In full and without deviation, write out the entries that follow.

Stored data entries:
★ ★ ★ ★
Estimates, from a fitted model

For each compound: ML-estimated θ_D [kelvins]; ML-estimated bulk modulus B [gigapascals]; ML-estimated melting temperature T_m [kelvin]
FeGd3C = 229 63 1388
HgAgIn3Zn2Se8 = 189 40.8 1163
BiAgMn = 150 52 858
GaK = 194 17.1 802
Ba0.95Sr0.05Pb3 = 131 33.5 1019
Cu2VSi2 = 444 151 1388
Sc5MgIn4 = 278 66 1555
Zn1.2Pt0.8 = 292 152 1333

Estimates from a network trained on simulations (not simulated directly)

[ML-r2SCAN] ScZrN₂ (P6₃/mmc, #194), (10-14) face: surface energy = 2.04 J/m²
[ML-r2SCAN] Rh₆Zn₂B (Fm-3m, #225), (210) face: surface energy = 2.05 J/m²
[ML-r2SCAN] LaZn2AsN (Cmcm), (010) surface: surface energy = 0.69 J/m²
[ML-r2SCAN] ZnGeSiO₅ (C2/c, #15), (110) face: surface energy = 1.03 J/m²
★ ★ ★ ★
RESULT OF THIS TASK:
Estimates, from a fitted model

For each compound: ML-estimated θ_D [kelvins]; ML-estimated bulk modulus B [gigapascals]; ML-estimated melting temperature T_m [kelvin]
FeGd3C = 229 63 1388
HgAgIn3Zn2Se8 = 189 40.8 1163
BiAgMn = 150 52 858
GaK = 194 17.1 802
Ba0.95Sr0.05Pb3 = 131 33.5 1019
Cu2VSi2 = 444 151 1388
Sc5MgIn4 = 278 66 1555
Zn1.2Pt0.8 = 292 152 1333

Estimates from a network trained on simulations (not simulated directly)

[ML-r2SCAN] ScZrN₂ (P6₃/mmc, #194), (10-14) face: surface energy = 2.04 J/m²
[ML-r2SCAN] Rh₆Zn₂B (Fm-3m, #225), (210) face: surface energy = 2.05 J/m²
[ML-r2SCAN] LaZn2AsN (Cmcm), (010) surface: surface energy = 0.69 J/m²
[ML-r2SCAN] ZnGeSiO₅ (C2/c, #15), (110) face: surface energy = 1.03 J/m²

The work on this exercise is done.